What to work on –
A faithful transcription of all lines below is the expected answer.

● ● ●

First-principles data

[r²SCAN] orthorhombic Ga7Fe13Mn5Ge3 (space group Pmm2, No. 25): magnetic moment = 1.72 μB per atom
[r2SCAN] two-thirds F-terminated, one-third H-terminated Si(111) surface held at +1% strain: ionisation potential Ip = 6.01 eV, E_vac − E_CBM = 5.32 eV
[r²SCAN] cubic Ga4Mn (space group Im-3m, No. 229), non-spin-polarized: crystallographic density Dx = 6.57 g cm⁻³, cohesive energy (E_coh) = 3.00 eV per atom, DOS at EF = 0.75 per eV per atom
[r²SCAN] orthorhombic CsPH2 (space group Imm2, No. 44): theoretical minimum vertical gap between the valence and conduction bands = 2.34 eV
[r2SCAN+U] monoclinic Na3FeO4 (sodium ferrate(V)) (space group C2/m, No. 12) (remark: the magnetic order is undecided): highest magnetic moment on any atom = 2.84 μB, Js = 0.45 T, absolute DOS spin polarization at EF = 40 %, energy by which FM order is favored over the best competing order = 0.0 meV per magnetic atom
[r²SCAN] monoclinic Be2Gd2O5 (space group C2/c, No. 15): magnetic moment = 0.00 μB per atom
[r²SCAN] EuSi2F (space group R-3m): formation enthalpy = -1.65 eV per atom
[r2SCAN+rVV10] tetragonal ZnRu3Ba2P4 (space group P4/nmm, No. 129): crystallographic density Dx = 6.57 g cm⁻³, energy relative to competing phases = 172 meV atom⁻¹, cohesive energy (E_coh) = 4.89 eV per atom, DOS at EF = 0.29 per eV per atom
[r2SCAN+rVV10] hexagonal GaAuZr (space group P-6m2, No. 187), (0001) face: adsorption energy of H from the exchange-correlation functional chosen for this run = -0.72 eV
[vdW-DF-cx] monoclinic ScSe3 (space group P21/m, No. 11): formation enthalpy = -0.99 eV per atom
[r2SCAN+U] trigonal NiSrTeO6 (space group P312, No. 149): crystallographic density Dx = 5.17 g cm⁻³, energy relative to competing phases = 2 meV atom⁻¹
[r²SCAN] cubic InRh3C (space group Pm-3m, No. 221): crystallographic density Dx = 10.63 g cm⁻³, energy relative to competing phases = 32 meV atom⁻¹, cohesive energy (E_coh) = 5.47 eV per atom, DOS at EF = 0.17 per eV per atom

● ● ●

Answer to the exercise –
First-principles data

[r²SCAN] orthorhombic Ga7Fe13Mn5Ge3 (space group Pmm2, No. 25): magnetic moment = 1.72 μB per atom
[r2SCAN] two-thirds F-terminated, one-third H-terminated Si(111) surface held at +1% strain: ionisation potential Ip = 6.01 eV, E_vac − E_CBM = 5.32 eV
[r²SCAN] cubic Ga4Mn (space group Im-3m, No. 229), non-spin-polarized: crystallographic density Dx = 6.57 g cm⁻³, cohesive energy (E_coh) = 3.00 eV per atom, DOS at EF = 0.75 per eV per atom
[r²SCAN] orthorhombic CsPH2 (space group Imm2, No. 44): theoretical minimum vertical gap between the valence and conduction bands = 2.34 eV
[r2SCAN+U] monoclinic Na3FeO4 (sodium ferrate(V)) (space group C2/m, No. 12) (remark: the magnetic order is undecided): highest magnetic moment on any atom = 2.84 μB, Js = 0.45 T, absolute DOS spin polarization at EF = 40 %, energy by which FM order is favored over the best competing order = 0.0 meV per magnetic atom
[r²SCAN] monoclinic Be2Gd2O5 (space group C2/c, No. 15): magnetic moment = 0.00 μB per atom
[r²SCAN] EuSi2F (space group R-3m): formation enthalpy = -1.65 eV per atom
[r2SCAN+rVV10] tetragonal ZnRu3Ba2P4 (space group P4/nmm, No. 129): crystallographic density Dx = 6.57 g cm⁻³, energy relative to competing phases = 172 meV atom⁻¹, cohesive energy (E_coh) = 4.89 eV per atom, DOS at EF = 0.29 per eV per atom
[r2SCAN+rVV10] hexagonal GaAuZr (space group P-6m2, No. 187), (0001) face: adsorption energy of H from the exchange-correlation functional chosen for this run = -0.72 eV
[vdW-DF-cx] monoclinic ScSe3 (space group P21/m, No. 11): formation enthalpy = -0.99 eV per atom
[r2SCAN+U] trigonal NiSrTeO6 (space group P312, No. 149): crystallographic density Dx = 5.17 g cm⁻³, energy relative to competing phases = 2 meV atom⁻¹
[r²SCAN] cubic InRh3C (space group Pm-3m, No. 221): crystallographic density Dx = 10.63 g cm⁻³, energy relative to competing phases = 32 meV atom⁻¹, cohesive energy (E_coh) = 5.47 eV per atom, DOS at EF = 0.17 per eV per atom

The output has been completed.